WHAT THE TASK ASKS: Once you find the line with "Be2C (space group" in the data that follows, repeat it and every line after it exactly, through the line with "ScAg₅ (space group".

+===+

DFT results

| Formula | Symmetry | Functional | Calculated band gap [eV] |
|---|---|---|---|
| PaFrB2O6 | Pmn2_1, #31 | HSE06 | 5.2 |
| EuNa2IO6 | P2_1/c, #14 | HSE06 | 3.2 |
| Cs3CmSb2O6 | P-3m1, #164 | HSE06 | 3.6 |
| LiNiCl4 | P-1 | HSE06 | 1.5 |
| Sr3KBr7 | Cmcm, #63 | HSE06 | 5.0 |
| CdSb2Se4 | C2/m, #12 | HSE06 | 1.0 |
| VHfTe4 | P2/m, #10 | HSE06 | 0.0 |
| Al2LiRbCl8 | R-3, #148 | r²SCAN+rVV10 | 6.3 |
| IrBiBa2O6 | P-1, #2 | HSE06 | 1.2 |
| K3I2Br | P-3m1, #164 | HSE06 | 4.9 |
| VNb5Fe2Se20 | Pm, #6 | HSE06 | 0.0 |
| RbNb3O6(TeO3)2 | Pbcm | r²SCAN | 3.0 |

Ta₂VRh₃Ni₆ (space group C2/m) by r²SCAN -> Poisson's ratio (Hill) 0.290, polycrystalline longitudinal sound velocity 5.886 km s⁻¹, polycrystalline transverse sound velocity 3.198 km s⁻¹, elastic Debye temperature θ_D 457.2 K
Zr₂MoGe₂ (space group P4/mbm) by r²SCAN -> Poisson's ratio (Hill) 0.303
NbIr₃ (space group R3̄m) by PBEsol -> Poisson's ratio (Hill) 0.230, polycrystalline longitudinal sound velocity 5.846 km s⁻¹, polycrystalline transverse sound velocity 3.461 km s⁻¹, elastic Debye temperature θ_D 466.7 K
Be2C (space group Fm-3m) by r²SCAN -> Poisson's ratio (Hill) 0.078, polycrystalline longitudinal sound velocity 14.65 km s⁻¹, polycrystalline transverse sound velocity 9.908 km s⁻¹, elastic Debye temperature θ_D 1705 K [experimental value: Poisson's ratio = 0.1 (ceramic, 298 K, hot pressed, 92% dense, 90-96% pure)]
ScAg₅ (space group F4̄3m) by PET-MAD-S 1.6 (machine-learned potential) -> Poisson's ratio (Hill) 0.353, polycrystalline longitudinal sound velocity 3.669 km s⁻¹, polycrystalline transverse sound velocity 1.747 km s⁻¹, elastic Debye temperature θ_D 220.1 K
Cs₂TaBr₆ (space group Fm3̄m) by PBEsol -> Poisson's ratio (Hill) 0.262, polycrystalline longitudinal sound velocity 2.021 km s⁻¹, polycrystalline transverse sound velocity 1.147 km s⁻¹, elastic Debye temperature θ_D 117.8 K
RuCd6 (space group Fm-3m) by PET-OMat-S (machine-learned potential) -> Poisson's ratio (Hill) 0.318, polycrystalline longitudinal sound velocity 3.689 km s⁻¹, polycrystalline transverse sound velocity 1.907 km s⁻¹, elastic Debye temperature θ_D 229.4 K
CoCu2Al (space group C2/m) by PBEsol -> Poisson's ratio (Hill) 0.372, polycrystalline longitudinal sound velocity 5.447 km s⁻¹, polycrystalline transverse sound velocity 2.461 km s⁻¹, elastic Debye temperature θ_D 365.3 K
Nb₆IrAu (space group Pm3̄) by PET-OMat-S (machine-learned potential) -> Poisson's ratio (Hill) 0.340, polycrystalline longitudinal sound velocity 5.063 km s⁻¹, polycrystalline transverse sound velocity 2.494 km s⁻¹, elastic Debye temperature θ_D 319.9 K
Li₂CdCoN₂ (space group Cm) by r²SCAN -> Poisson's ratio (Hill) 0.307, polycrystalline longitudinal sound velocity 4.693 km s⁻¹, polycrystalline transverse sound velocity 2.478 km s⁻¹, elastic Debye temperature θ_D 368.2 K
Co₅GaBC (space group Imm2) by PBEsol -> Poisson's ratio (Hill) 0.317, polycrystalline longitudinal sound velocity 6.682 km s⁻¹, polycrystalline transverse sound velocity 3.457 km s⁻¹, elastic Debye temperature θ_D 545.4 K
Fe10CoPd (space group C2/m) by PBEsol -> Poisson's ratio (Hill) 0.295, polycrystalline longitudinal sound velocity 5.947 km s⁻¹, polycrystalline transverse sound velocity 3.209 km s⁻¹, elastic Debye temperature θ_D 472.6 K
La₂Co₃RhPt₆ (space group C2/m) by r²SCAN (remark: not the ground state) -> Poisson's ratio (Hill) 0.350, polycrystalline longitudinal sound velocity 4.186 km s⁻¹, polycrystalline transverse sound velocity 2.011 km s⁻¹, elastic Debye temperature θ_D 258.4 K
CoRuCu₁₀ (space group Cm) by r²SCAN -> Poisson's ratio (Hill) 0.359, polycrystalline longitudinal sound velocity 5.064 km s⁻¹, polycrystalline transverse sound velocity 2.374 km s⁻¹, elastic Debye temperature θ_D 350.4 K
TiNbAu₈ (space group P4/m) by r²SCAN -> Poisson's ratio (Hill) 0.384, polycrystalline longitudinal sound velocity 3.624 km s⁻¹, polycrystalline transverse sound velocity 1.573 km s⁻¹, elastic Debye temperature θ_D 204.8 K
Hf₃Pb (space group Pm3̄m) by BEEF-vdW -> Poisson's ratio (Hill) 0.319, polycrystalline longitudinal sound velocity 3.445 km s⁻¹, polycrystalline transverse sound velocity 1.776 km s⁻¹, elastic Debye temperature θ_D 209.6 K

+===+

RESPONSE AREA:
Be2C (space group Fm-3m) by r²SCAN -> Poisson's ratio (Hill) 0.078, polycrystalline longitudinal sound velocity 14.65 km s⁻¹, polycrystalline transverse sound velocity 9.908 km s⁻¹, elastic Debye temperature θ_D 1705 K [experimental value: Poisson's ratio = 0.1 (ceramic, 298 K, hot pressed, 92% dense, 90-96% pure)]
ScAg₅ (space group F4̄3m) by PET-MAD-S 1.6 (machine-learned potential) -> Poisson's ratio (Hill) 0.353, polycrystalline longitudinal sound velocity 3.669 km s⁻¹, polycrystalline transverse sound velocity 1.747 km s⁻¹, elastic Debye temperature θ_D 220.1 K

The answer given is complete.